■ **WHAT TO DO**
In the entries below, find the line with "According to ML-r²SCAN+U+rVV10, K2MnZnCu4Br6Cl6" and print exactly every line from there up to and including the line with "At the ML-r²SCAN+rVV10 level, Pb2MgS3", with no other lines.

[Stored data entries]
..............................

At the ML-r²SCAN+rVV10 level, In2AlTe3 (No. 12) shows a hole mass of 0.69 m_e.
At the ML-r²SCAN+U level, ZrMnNiF10 (Cmme) shows a hole mass of 5.1 m_e.
According to ML-r²SCAN+rVV10, Cs4Bi2O5 (No. 63) has a hole mass of 6.0 m_e.
According to ML-r²SCAN+rVV10, C12H16CrN2O8 (P1) has a hole mass of 22.5 m_e.
At the ML-r2SCAN level, Ag2InAlO4 (No. 7) shows a hole mass of 4.8 m_e.
According to ML-r²SCAN+rVV10, LiC5NH3I4 (No. 2) has a hole mass of 2.02 m_e.
At the ML-r²SCAN+U level, Ba4Ta2V2Se9O3 (No. 11) shows a hole mass of 5.2 m_e.
According to ML-r2SCAN, Ba6V3AsO16 (R3c) has a hole mass of 11.6 m_e.
According to ML-r2SCAN, K3RuH7 (No. 42) has a hole mass of 30.9 m_e.
According to ML-r2SCAN, Si2O(PO4)2 (Cmce) has a hole mass of 3.3 m_e.
According to ML-r2SCAN, NaSb(SO4)2 (No. 11) has a hole mass of 3.5 m_e.
At the ML-r²SCAN+rVV10 level, ZnSnSiO5 (Pcca) shows a hole mass of 3.7 m_e.
At the ML-r²SCAN+U+rVV10 level, K2TiWBr4Cl5 (P-1) shows a hole mass of 5.1 m_e.
According to ML-r²SCAN+U+rVV10, K2MnZnCu4Br6Cl6 (No. 14) has a hole mass of 8.7 m_e.
According to ML-r²SCAN+rVV10, Pr3IrTe4 (Cc) has a hole mass of 0.81 m_e.
At the ML-r²SCAN+U level, FePdTaO6 (No. 102) shows a hole mass of 2.81 m_e.
At the ML-r²SCAN+rVV10 level, LiCd2InSe2S2 (Pmc21) shows a hole mass of 0.95 m_e.
At the ML-r²SCAN+rVV10 level, Ag3TaS4 (No. 215) shows a hole mass of 0.88 m_e.
At the ML-r²SCAN+rVV10 level, Pb2MgS3 (No. 123) shows a hole mass of 0.221 m_e.
According to ML-r²SCAN+rVV10, (H3O)F·H2O (No. 14) has a hole mass of 11.1 m_e.
According to ML-r2SCAN, BaGd2O4 (Fd-3m) has a hole mass of 2.40 m_e.
According to ML-r²SCAN+rVV10, H4C10SBr5NO2 (No. 2) has a hole mass of 5.3 m_e.
According to ML-r²SCAN+U, Ni2MnGeO6 (No. 33) has a hole mass of 6.5 m_e.
According to ML-r²SCAN+rVV10, C7H8ClNOZn (No. 19) has a hole mass of 6.8 m_e.
At the ML-r2SCAN level, Zn2AlSb(OH)12 (No. 38) shows a hole mass of 5.2 m_e.
At the ML-r2SCAN level, CsSrBO3 (No. 194) shows a hole mass of 2.79 m_e.
At the ML-r²SCAN+rVV10 level, Rb3Y2AcSe6 (No. 12) shows a hole mass of 0.93 m_e.
According to ML-r2SCAN, RbAsP2O7 (P-1) has a hole mass of 8.3 m_e.
At the ML-r²SCAN+U level, K2W(AsO4)2 (P21/c) shows a hole mass of 9.9 m_e.
At the ML-r²SCAN+U+rVV10 level, VCl2F2 (No. 13) shows a hole mass of 4.5 m_e.
According to ML-r²SCAN+rVV10, Rb2ReI4Br2 (C2/m) has a hole mass of 1.26 m_e.
At the ML-r²SCAN+rVV10 level, AsOI (No. 5) shows a hole mass of 0.97 m_e.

ML estimates for real and hypothetical materials (not first-principles results).

compound  space group  system  functional  remark  result
MnPd12Bi3  P4/mmm  -  ML-r²SCAN  -  lowest plasmon energy 15.1 eV
Mg2GeO4  Fd-3m  Br on O's site  ML-r²SCAN with HSE06 band edges  further charges may be stable  trap depth E_c − E_t (+/0) 0.83 eV
aluminum trifluoride  R3m  -  ML-r²SCAN  -  Pugh's ductility index (B/G) 0.951
I4/mcm V5Si3(100) on P4/nmm TaMoN(001)  -  -  ML-r²SCAN+rVV10  -  minimum atom–atom distance between film and substrate 1.96 Å
Ho₄TiSi₃  I4/mcm  -  ML-r²SCAN  -  density of states at the Fermi level 0.558 per eV per atom
Mn₂S₂Br₅O₅  P1̄  -  ML-r²SCAN+U  -  second-order elastic constant C44 9.1 GPa
GaP₀.₈₁₂₅As₀.₁₈₇₅–GaP₀.₈₇₅As₀.₁₂₅ heterointerface (substrate: GaAs(001))  -  -  ML-HSE06+SOC  -  predicted E_g(GaAs₀.₁₂₅P₀.₈₇₅) 1.57 eV
C2H2BIF3N  P-1  -  ML-r²SCAN+rVV10 shifted to the HSE06 gap  -  Δn(589 nm) 0.46
Pd2Ni9Sn  P4/mmm  -  ML-r²SCAN  -  N(E_F) 1.09 per eV per atom
Sr3In2P4  C2/c  at 300 K  ML-r²SCAN+rVV10  -  lattice thermal conductivity along the c axis 1.71 W/mK
La₆N₃Se₄Cl  Pnma  -  ML-r²SCAN  -  density 5.78 g cm⁻³
Hf3TaRu4  P4/mmm  -  ML-r²SCAN  -  second-order elastic constant C66 89.6 GPa
TmCoO₄  I4₁22  -  ML-r²SCAN+U and HSE06  -  largest shear piezoelectric modulus d 1.90 pC/N
Ba₂Nb₂S₇  Cmc2₁  -  ML-r²SCAN  -  largest shear piezoelectric modulus d 42 pC/N
Ba₂Sr₃CaIn₃Au₃  R3m  -  ML-r²SCAN  -  Debye-averaged speed of sound 1.49 km/s
Sr₃Mg₂Pd₃  P6₃/mcm  -  ML-r²SCAN  -  interband ε_2 at 0.5 eV 77
Cr₃Si₄O₁₂  R32  -  ML-r²SCAN+U  -  Debye-averaged speed of sound 5.13 km/s
HgBeF₄  Cm  -  ML-r²SCAN+U shifted to the HSE06 gap  -  Abbe number (ν_d) 46.0
Zr₁₁Ti₃CoSb₂Se₁₈  F4̄3m  -  ML-r²SCAN  -  reflectance at 633 nm 36.2 %
Sr2Nb2O7  Cmc21  -  ML-r²SCAN  -  highest infrared-active longitudinal optical mode frequency 893 cm^-1
Cd₂OS  I4̄2d  -  ML-r²SCAN shifted to the HSE06 gap  -  n(589 nm) 2.44
58.1Al₂O₃–16.2B₂O₃–16.2Na₂O–9.5GeO₂ glass (mol%)  -  -  ML-r²SCAN with HSE06's shift  a learned potential made the glass; this method failed a lab check  n at 633 nm 1.589
potassium bismuth tungstate  P3̄m1  -  ML-r²SCAN  -  phonon contribution to the static permittivity 8.5
Ca₁₂Mn₆O₂₃  P1̄  -  ML-r²SCAN+U  -  electron density-of-states effective mass 2.7 m_e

Ni2AgAu2O6 (R-3m)
functional: ML-r2SCAN+U
modulus of hydrostatic compression: 120 GPa

LaCdSc<sub>3</sub>O<sub>7</sub> (lanthanum cadmium scandium oxide) (Cmme)
functional: ML-r2SCAN
modulus of hydrostatic compression: 158 GPa

Y<sub>5</sub>Ge<sub>3</sub> (yttrium germanide) (P-62m)
functional: ML-r2SCAN
modulus of hydrostatic compression: 71 GPa

Sm<sub>4</sub>Zr<sub>2</sub>O (samarium zirconium oxide) (I4/mmm)
functional: ML-r2SCAN
modulus of hydrostatic compression: 66 GPa

Ag2BeSiS4 (I-4)
functional: ML-r2SCAN
modulus of hydrostatic compression: 75 GPa

YSi<sub>6</sub>Pt<sub>9</sub>Rh<sub>2</sub> (Pmm2)
functional: ML-r2SCAN
modulus of hydrostatic compression: 213 GPa

TaCrPd<sub>6</sub> intermetallic (P4/mmm)
functional: ML-r2SCAN
modulus of hydrostatic compression: 190 GPa

BaErSn<sub>2</sub>O<sub>5</sub> (barium erbium tin oxide) (Pmmn)
functional: ML-r2SCAN+U
modulus of hydrostatic compression: 71 GPa

La6GeTe5 (C2/m)
functional: ML-r2SCAN+rVV10
modulus of hydrostatic compression: 59 GPa

Mg<sub>2</sub>ThRuGe<sub>2</sub> (magnesium thorium ruthenium germanide) (Ibam)
functional: ML-r2SCAN
modulus of hydrostatic compression: 89 GPa

Zr4CuAl (I422)
functional: ML-r2SCAN
modulus of hydrostatic compression: 107 GPa

Mn4Ag2Sb3F15 (P-1)
functional: ML-r2SCAN+U+rVV10
modulus of hydrostatic compression: 34 GPa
- NdNO4 (P21/c): ML-HSE06 (remark: 4f levels left out) estimated band gap 5.6 eV
- Zr2InN (0001) (P63/mmc) deposited on BaSe (100) (Fm-3m): ML-r2SCAN+rVV10 with HSE06 band edges (remark: this method failed a lab check) electron barrier 0.0 eV
- BaO8Sn2U(011) slab (Cmcm, orthorhombic), from the bulk band edges: ML-HSE06 ionization potential 7.8 eV
- CrO10SrTh4 (P4/ncc, tetragonal): ML-HSE06 estimated band gap 3.1 eV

..............................

■ **SOLUTION FOR THIS TASK**
According to ML-r²SCAN+U+rVV10, K2MnZnCu4Br6Cl6 (No. 14) has a hole mass of 8.7 m_e.
According to ML-r²SCAN+rVV10, Pr3IrTe4 (Cc) has a hole mass of 0.81 m_e.
At the ML-r²SCAN+U level, FePdTaO6 (No. 102) shows a hole mass of 2.81 m_e.
At the ML-r²SCAN+rVV10 level, LiCd2InSe2S2 (Pmc21) shows a hole mass of 0.95 m_e.
At the ML-r²SCAN+rVV10 level, Ag3TaS4 (No. 215) shows a hole mass of 0.88 m_e.
At the ML-r²SCAN+rVV10 level, Pb2MgS3 (No. 123) shows a hole mass of 0.221 m_e.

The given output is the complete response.